### Problem to work on
Copy each line from the data that has the word "silver" in it.

### Material shown
Simulation summary

VCoGe₂ in No. 129
functional: HSEsol
average DOS within approximately ±0.2 eV of the Fermi level: 0.398 states/eV per atom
DFT results

Formula, Space group, System, Theory, Net spin on all the Al atoms [electrons], Net spin on all the C atoms [electrons], Net spin on all the O atoms [electrons]
α-Al2O3, #167, "carbon atom occupying an oxygen lattice site (C_O), q = 0, S = 1, approximate C2 symmetry", r2SCAN on HSE06 geometries, 0.19, 1.43, 0.39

{"compound": "slab model of the monoclinic HfO2 (011) surface (P21/c, free-standing, 8 cation layers)", "system": "with 4 H2O taken up on each face per 37 Å² cell", "method": "r2SCAN+rVV10", "remark": "not checked against measurements", "layer-averaged cation Bader charge (cation layer 1 from the surface, mean of top and bottom) [e]": 2.68, "layer-averaged cation Bader charge (cation layer 2 from the surface, mean of top and bottom) [e]": 2.66, "layer-averaged cation Bader charge (cation layer 3 from the surface, mean of top and bottom) [e]": 2.65, "layer-averaged cation Bader charge (cation layer 4 from the surface, mean of top and bottom) [e]": 2.65}
{"compound": "unsupported (0001) slab of corundum-type α-Al2O3 (space group R-3c) containing 5 cation layers", "system": "indexed on a 4.8 × 4.8 × 13.0 Å cell, bare", "method": "r2SCAN+rVV10", "remark": "not checked against measurements", "layer-averaged cation Bader charge (cation layer 1 from the surface, mean of top and bottom) [e]": 2.48, "layer-averaged cation Bader charge (cation layer 2 from the surface, mean of top and bottom) [e]": 2.52, "layer-averaged cation Bader charge (cation layer 3 from the surface, mean of top and bottom) [e]": 2.52}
Computed values

| Compound | Space group | Case | Theory | Calculated E_g [eV] |
|---|---|---|---|---|
| LaGaSe2 | Pmc2_1 | - | DFT-HSE06 | 0.96 |
| CoNi2Cu2Al5 | P4mm | (110) surface, 6.1 Å film | DFT-HSE06 | 0.00 |
| NiAs-type NiPo | - | - | HSE12s | 0.00 |
| RuRhAlSi | F-43m | (110) surface plane, 6.2 Å film | r²SCAN+D3(BJ) | 0.00 |
| InAu3Sn | Pmmn | (100) surface plane, 11.1 Å film | GAM | 0.00 |
| LiBaInCl6 | P312 | (11-20) surface plane, 13.1 Å film | DFT-PBEsol | 2.99 |
| FeAuSb4 | P2_1/c | (010) surface plane, 12.8 Å film | MS0 | 0.00 |
| Ag2In | - | (001) film, about 12 Å thick ({0001} on the underlying hexagonal axes), with Sn for the outermost In | DFT-r2SCAN | 0.00 |
| Pd5Ag2 | C2/c | (001) surface plane, 10.7 Å film | DFT-PBEsol | 0.00 |
| HfSnGe2O8 | Cmmm | (010) surface, 9.9 Å film | HISS+SOC | 4.19 |
| dittmarite-type KH2NiPO5 | - | (100) surface plane, 5.5 Å film | HISS | 5.40 |
| PdAg2 | I4/mmm | - | DFT (LDA) | 0.00 |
Simulation summary

According to DFT (PBEsol), Al₄Hf₂C₅ [R-3m] has an enthalpy of formation of -0.43 eV per atom.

crystal; system; method; remark; transition level above valence band of amorphous In2O3 (+1/0) [eV]
O vacancy with 2 Al substituting for 2 neighboring Hf near the a-HfO₂/a-In₂O₃ interface; 0.0 Å into the amorphous HfO2 from interface 1; HISS; "one site in one model; a metastable level in HSE06; the defect moves or rebonds away from this site; a nearby site is lower; a lower state of another sort isn't counted; the same calculation in HSE06 missed its lab check"; 1.69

First-principles data

* La₂Pd₄InAl₃ intermetallic [C222], neutral palladium vacancy (V_Pd) (site 2 of 3), supercell of 30 atoms: r2SCAN electronic DOS in a window of about ±0.4 eV centered on the Fermi energy 0.584 states/eV per atom
* lanthanum indium zinc telluride LaInZnTe₃ [P2₁/m]: HSE06 mean Te NN distance 2.866 angstrom
* LaFe intermetallic [R-3m], (11-20) slab, 3.9 Å thick: r2SCAN (remark: doubtful) surface energy γ 0.99 J m-2
* MgCe₂Cu₂ intermetallic [P4/mbm], substitutional silver impurity at the magnesium site (Ag_Mg), substituted fraction x = 1/6: MGGAC electronic DOS in a window of about ±0.4 eV centered on the Fermi energy 1.020 states/eV per atom, spin polarization near the Fermi level 28.70 %
* CdSnO₃ (cadmium metastannate) [P2₁/m], (010) slab, 6.5 Å thick: r2SCAN valence band maximum below the vacuum level 6.46 eV
* Ag₂CaTeSe₄ [Imma], (110) slab, 8.5 Å thick: PBEsol WF 4.62 eV
* In6AlGa3P4As6 [Pm]: HSE06 crystallographic density D_x 4.959 g/cm³, avg. NN distance r_NN 2.500 angstrom, cell parameter a 7.159 angstrom, length of lattice vector b 4.134 angstrom, c lattice constant 17.12 angstrom, lattice parameter β (conventional cell) 98.01 deg
* Ag₇Al intermetallic [I4/mmm], (100) slab, 6.1 Å thick: HSEsol electronic DOS in a window of about ±0.2 eV centered on the Fermi energy 0.263 states/eV per atom
* IrRh intermetallic [Pmmn], (110) slab, 4.4 Å thick: PBEsol calculated bandgap 0.00 eV
* strontium manganese platinum phosphide Sr₂MnPt₇P₃ [F222], substitutional antimony impurity at the phosphorus site (Sb_P) (4-fold site), substituted fraction x = 1/6: MACE-MPA-0 (machine-learned potential) energy of substitution 1.01 eV
* KTlCl2 [Fm-3m]: r2SCAN m_h* (harmonic average over directions) 1.478 m₀
* GaB₂P₂Sb [P3m1], substitutional arsenic impurity at the phosphorus site (As_P) (next to 3 B and 1 Ga), substituted fraction x = 1/8: HSE06 calculated largest energy gap near the Fermi level 0.924 eV, calculated highest occupied to lowest unoccupied eigenvalue gap 0.924 eV
* uranium ruthenium silicide URu₂Si₂ [I4/mmm], (100) slab, 8.2 Å thick: HSE06 (remark: not the ground state) net magnetic moment μ 0.55 μ_B/atom
* SrAl2Te4 [I422], (100) surface, 8.2 Å film: r2SCAN electron affinity (EA) 3.42 eV
* MgGa [Cmcm], (001) surface, 10.3 Å film: TM WF 4.16 eV
* Mn₃Pt₄Ni₄ intermetallic [Immm]: PBEsol electronic DOS in a window of about ±0.4 eV centered on the Fermi energy 1.354 states/eV per atom, spin polarization near the Fermi level 31.99 %, largest single-site spin moment (m_max) 3.130 μ_B
* Au₅AgGa intermetallic [P4/mmm], neutral silver vacancy (V_Ag), relative to the pure elements, supercell of 28 atoms: r2SCAN+SOC (remark: doubtful: it includes the strain energy of another functional's geometry) energy of formation 0.67 eV
* Hf4Ru3Ir [I4/mmm], (100) surface, 6.8 Å film: HSE06 WF 4.40 eV
* TaRh2Zn [I4/mmm], (100) surface, 8.1 Å film: r2SCAN+SOC surface energy γ 2.52 J m-2
* B20 AlPt [P2₁3], substitutional copper impurity at the platinum site (Cu_Pt), substituted fraction x = 1/16: HSE06 energy of substitution 1.55 eV
* In3Sb2 [P-3m1], (10-10) surface, 12.7 Å film: r2SCAN+SOC (remark: doubtful) electronic DOS in a window of about ±0.2 eV centered on the Fermi energy 0.332 states/eV per atom
* Ge₄TeSe₃ [Pm-3m]: rev-vdW-DF2 Debye temperature from elastic wave velocities 318.3 K
* barium copper phosphide Ba₃Cu₄P₄ [P-3m1], neutral phosphorus vacancy (V_P) (4-fold site), supercell of 33 atoms: r2SCAN mean outward NN displacement Δr around the defect 0.614 angstrom, maximum change in position of a host atom 0.720 angstrom
* NbRh₂Zn intermetallic [I4/mmm], (100) slab, 8.1 Å thick: PBEsol surface energy γ 2.54 J m-2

ordered Hf0.5Zr0.5O2 [#7], O vacancy complexed with F on the O site, polar orthorhombic phase, Hf and Zr in alternate (001) planes, charge 0, spin 1/2, on the O site with 2 Hf and 1 Zr at a mean 2.11 Å and the O site with 2 Hf and 2 Zr at a mean 2.19 Å, about C1 symmetry, nucleus: Zr with 6 O at 2.05 to 2.27 Å, 3.53 Å from the atom with the most spin by PBEsol on HSE06 geometries (remark: hardly checked against measurements for such a metal; the orbital term is left out, and may be large; the isotropic part lacks core polarization) => axial ⁹¹Zr hyperfine coupling b (A∥ = a + 2b) -4.50 MHz
baddeleyite (zirconium(IV) oxide), F on the O site, charge 0, spin 1/2, on the O site with 3 Zr at a mean 2.09 Å, about C1 symmetry, nucleus: Zr with 7 O at 2.06 to 2.29 Å, 5.73 Å from the atom with the most spin by HSE06 (remark: hardly checked against measurements for such a metal; the orbital term is left out, and may be large; the isotropic part lacks core polarization) => axial ⁹¹Zr hyperfine coupling b (A∥ = a + 2b) 0.44 MHz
First-principles data

Cl6H2Re in C2/c by r²SCAN+rVV10 -> unsigned quadrupole coupling constant (QCC) of H 0.152 MHz, highest nuclear quadrupole resonance frequency of hydrogen 0.114 MHz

First-principles data

We ran HSE on MgSc3O (space group Pmmm) and found that its enthalpy of formation is -1.23 eV atom⁻¹.

When KRbMg3GeP4 (space group P2) is calculated with r²SCAN, the enthalpy of formation is -0.64 eV atom⁻¹.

### Exercise response
* MgCe₂Cu₂ intermetallic [P4/mbm], substitutional silver impurity at the magnesium site (Ag_Mg), substituted fraction x = 1/6: MGGAC electronic DOS in a window of about ±0.4 eV centered on the Fermi energy 1.020 states/eV per atom, spin polarization near the Fermi level 28.70 %
* Au₅AgGa intermetallic [P4/mmm], neutral silver vacancy (V_Ag), relative to the pure elements, supercell of 28 atoms: r2SCAN+SOC (remark: doubtful: it includes the strain energy of another functional's geometry) energy of formation 0.67 eV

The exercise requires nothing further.